TASK REQUIREMENTS — Reproduce the material that follows, please, but only from its first line to the line containing "ML-r²SCAN+rVV10 | 10.6 |", inclusive.

--- START ---

Learned estimates of DFT results for real and hypothetical materials (not simulated directly):

| crystal | symmetry | functional | m_h* [m_e] |
|---|---|---|---|
| trigonal CaSnF6 | No. 149 | ML-r²SCAN | 19.5 |
| monoclinic Gd3Y13O24 | No. 5 | ML-r²SCAN | 6.9 |
| tetragonal CsLa3V2Sn4S18 | No. 142 | ML-r²SCAN+rVV10 | 4.4 |
| H27C36NO3F4 | P4212 | ML-r²SCAN+rVV10 | 10.6 |
| KB(C2O4)2·2H2O | P6222 | ML-r²SCAN+rVV10 | 14.0 |
| monoclinic CsTa(PO4)2 | No. 12 | ML-r²SCAN | 6.0 |
| monoclinic AgTl2PaSe4 | No. 10 | ML-r²SCAN+rVV10 | 0.50 |
| Rb6HBr3F2 | I422 | ML-r²SCAN+rVV10 | 9.5 |
| trigonal ScTiSbO6 | No. 149 | ML-r²SCAN | 3.20 |
| monoclinic Sn5S2I6 | No. 12 | ML-r²SCAN+rVV10 | 0.69 |
| cubic Rb2KLuH6 | No. 225 | ML-r²SCAN | 1.54 |
| ZnHfF6 | I4/mmm | ML-r²SCAN | 1.54 |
Compound; Space group; System; Theory; Remark; Result
Tm3GaS6; No. 36; vacant gallium site, at the defect's most favorable μ limit; ML-r²SCAN with HSE06 band edges; further charges may be stable; formation energy with Fermi level in mid gap 1.72 eV
La2CdO2Se2; No. 115; arsenic-on-selenium substitution; an ML model of the study of a defect (r²SCAN, against HSE06's band edges); further charges may be stable; defect's formation energy in mid-gap, under the growth that favours it 0.69 eV
Sn2MoO7; No. 2; vacant tin site, at the defect's most favorable μ limit; ML-r²SCAN with HSE06 band edges; further charges may be stable; formation energy with Fermi level in mid gap 6.40 eV
Mg2In4Se3S5; No. 8; hydrogen in an interstitial position; an ML model of the study of a defect (r²SCAN+rVV10, against HSE06's band edges); further charges may be stable; defect's formation energy in mid-gap, under the growth that favours it 0.59 eV
wurtzite-derived Mg2PN3; -; manganese-on-magnesium substitution, at the defect's most favorable μ limit; ML-r²SCAN with HSE06 band edges; further charges may be stable; formation energy with Fermi level in mid gap 0.51 eV
NaLi2AlS3; No. 62; fluorine-on-sulfur substitution; an ML model of the study of a defect (r²SCAN, against HSE06's band edges); further charges may be stable; defect's formation energy in mid-gap, under the growth that favours it 0.89 eV
Cs4YSnAs4Se18; P21; Cs on Sn's site, in the growth that favours it most; ML-r²SCAN+rVV10 with HSE06 band edges; further charges may be stable; formation energy with Fermi level in mid gap 1.95 eV
HfTiO4 (hafnium titanate); No. 119; nitrogen-on-oxygen substitution, at the defect's most favorable μ limit; ML-r²SCAN with HSE06 band edges; further charges may be stable; formation energy with Fermi level in mid gap 2.36 eV
KTmO2; R-3m; K on Tm's site, in the growth that favours it most; ML-r²SCAN with HSE06 band edges; further charges may be stable; formation energy with Fermi level in mid gap -0.35 eV
Zn2OSe; I-42d; N on Se's site, in the growth that favours it most; ML-r²SCAN with HSE06 band edges; further charges may be stable; formation energy with Fermi level in mid gap 2.17 eV
CrAlP; No. 107; nitrogen-on-phosphorus substitution, at the defect's most favorable μ limit; ML-r²SCAN with HSE06 band edges; further charges may be stable; formation energy with Fermi level in mid gap 3.63 eV
Sr2SiO4 (strontium orthosilicate); No. 14; fluorine-on-oxygen substitution, at the defect's most favorable μ limit; ML-r²SCAN with HSE06 band edges; further charges may be stable; formation energy with Fermi level in mid gap 0.24 eV
Ag2CdSiTe4; No. 121; samarium-on-cadmium substitution, at the defect's most favorable μ limit; ML-r²SCAN+rVV10 with HSE06 band edges; further charges may be stable; formation energy with Fermi level in mid gap 1.63 eV
Cs2LiInAs2; P4bm; Li on In's site, in the growth that favours it most; ML-r²SCAN+rVV10 with HSE06 band edges; further charges may be stable; formation energy with Fermi level in mid gap 0.51 eV
BiRhS; No. 198; chlorine-on-sulfur substitution, at the defect's most favorable μ limit; ML-r²SCAN with HSE06 band edges; further charges may be stable; formation energy with Fermi level in mid gap 0.68 eV
LiTa3O8; No. 63; magnesium-on-lithium substitution, at the defect's most favorable μ limit; ML-r²SCAN with HSE06 band edges; further charges may be stable; formation energy with Fermi level in mid gap -1.49 eV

--- END ---

OUTPUT FOR THIS EXERCISE —
Learned estimates of DFT results for real and hypothetical materials (not simulated directly):

| crystal | symmetry | functional | m_h* [m_e] |
|---|---|---|---|
| trigonal CaSnF6 | No. 149 | ML-r²SCAN | 19.5 |
| monoclinic Gd3Y13O24 | No. 5 | ML-r²SCAN | 6.9 |
| tetragonal CsLa3V2Sn4S18 | No. 142 | ML-r²SCAN+rVV10 | 4.4 |
| H27C36NO3F4 | P4212 | ML-r²SCAN+rVV10 | 10.6 |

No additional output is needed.